REQUIREMENT: Take the line containing "Experiment gives unstrained" as the first and the last line of the records below as the end, and please set down only what lies between them exactly, both ends included.

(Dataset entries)

☆ ☆ ☆ ☆ ☆

## GaBe2Si2N5 (P2_1, No. 4), hydrogen at an interstitial site (H_i)
r2SCAN meta-GGA results
H binding energy (one added atom): -3.28 eV
ΔV on adding one H atom: 2.4 Å3
Δμ_tot of the cell upon incorporation of a single H atom: 1 Bohr magnetons

## ZnPdLa (Pnma, No. 62), hydrogen at an interstitial site (H_i)
r2SCAN meta-GGA results
H binding energy (one added atom): 0.24 eV
ΔV on adding one H atom: 3.1 Å3
Δμ_tot of the cell upon incorporation of a single H atom: 0.00 Bohr magnetons

## Ir3Zr3SiP2 (Pnma, No. 62), hydrogen at an interstitial site (H_i)
r2SCAN meta-GGA results
H binding energy (one added atom): -0.09 eV

## hematite (Fe2O3), hydrogen at an interstitial site (H_i)
r²SCAN+U results
H binding energy (one added atom): -0.34 eV
ΔV on adding one H atom: 5.6 Å3
Δμ_tot of the cell upon incorporation of a single H atom: 1 Bohr magnetons

## Os3Zr3SiP2 (P-62m, No. 189), hydrogen at an interstitial site (H_i)
GGA-PBEsol results
H binding energy (one added atom): -0.44 eV
ΔV on adding one H atom: 2.0 Å3
Δμ_tot of the cell upon incorporation of a single H atom: 0.00 Bohr magnetons

## Ti16Sr15N32 (P4mm, No. 99), hydrogen at an interstitial site (H_i)
GGA-PBEsol results
H binding energy (one added atom): 1.93 eV
ΔV on adding one H atom: -2.9 Å3
Δμ_tot of the cell upon incorporation of a single H atom: 0.00 Bohr magnetons

## Zr13Lu3C14 (Pm-3m, No. 221), hydrogen at an interstitial site (H_i)
r2SCAN meta-GGA results
H binding energy (one added atom): 1.40 eV
ΔV on adding one H atom: -1.1 Å3
Δμ_tot of the cell upon incorporation of a single H atom: 0.00 Bohr magnetons

## BaTe4 (P2_1/c, No. 14), hydrogen at an interstitial site (H_i)
r2SCAN meta-GGA results
H binding energy (one added atom): -0.75 eV
ΔV on adding one H atom: 4.4 Å3
Δμ_tot of the cell upon incorporation of a single H atom: 0.21 Bohr magnetons

## Cr5MnMgTe8 (C2/m, No. 12), hydrogen at an interstitial site (H_i)
r2SCAN meta-GGA results
H binding energy (one added atom): -0.95 eV
ΔV on adding one H atom: 8.1 Å3
Δμ_tot of the cell upon incorporation of a single H atom: -1 Bohr magnetons

## Li4Hg29Mn2Se32 (Cmm2), interstitial H
r²SCAN+rVV10 results
remark: sensitive to the k-mesh
H binding energy (one added atom): -0.80 eV

## GaInRh2 (P4/mmm, No. 123), hydrogen at an interstitial site (H_i)
revTPSS results
remark: in a cell of 16 atoms
H binding energy (one added atom): -1.02 eV
ΔV on adding one H atom: 3.4 Å3

## Pd2RhCa3Sr3 (P-6, No. 174), hydrogen at an interstitial site (H_i)
r2SCAN meta-GGA results
H binding energy (one added atom): 0.61 eV
ΔV on adding one H atom: 4.2 Å3
Δμ_tot of the cell upon incorporation of a single H atom: 0.00 Bohr magnetons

Simulation summary

Task: estimate the SCAN result for LiAgGa₂S₄ (space group I-42m, No. 121).
Answer: calculated Eg 1.83 eV

Q: What does HSE06 give for Ca₄ZnCdAs₄ (space group Cm, No. 8)?
A: The calculated Eg is 1.61 eV.

Task: estimate the PBEsol result for La2Al2SeS3 (space group Pm).
Answer: calculated Eg 0.83 eV

Task: estimate the HSE06 result for SrCaRu₂P₂ (space group Imma, No. 74).
Answer: calculated Eg 0.00 eV

Q: What does LDA give for t-zirconium dioxide (+3% shear, axes [100] and [001])?
A: The calculated Eg is 3.82 eV.
Experiment gives unstrained ZrO2 (tetragonal, P42/nmc) a band gap of 5.8 eV.

Q: What does mTASK give for Cs5F4Cl (space group C2/m)?
A: The calculated Eg is 8.83 eV.

Task: estimate the DD-r²SCANH result for alpha-strontium metasilicate (space group C2/c, No. 15).
Answer: calculated Eg 8.59 eV

Q: What does DD-r²SCANH give for Al2O3 (space group R-3)?
A: The calculated Eg is 10.01 eV.
Experiment gives Al2O3 (sapphire, R-3c) a band gap of 9.0 eV.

☆ ☆ ☆ ☆ ☆

YOUR RESPONSE:
Experiment gives unstrained ZrO2 (tetragonal, P42/nmc) a band gap of 5.8 eV.

Q: What does mTASK give for Cs5F4Cl (space group C2/m)?
A: The calculated Eg is 8.83 eV.

Task: estimate the DD-r²SCANH result for alpha-strontium metasilicate (space group C2/c, No. 15).
Answer: calculated Eg 8.59 eV

Q: What does DD-r²SCANH give for Al2O3 (space group R-3)?
A: The calculated Eg is 10.01 eV.
Experiment gives Al2O3 (sapphire, R-3c) a band gap of 9.0 eV.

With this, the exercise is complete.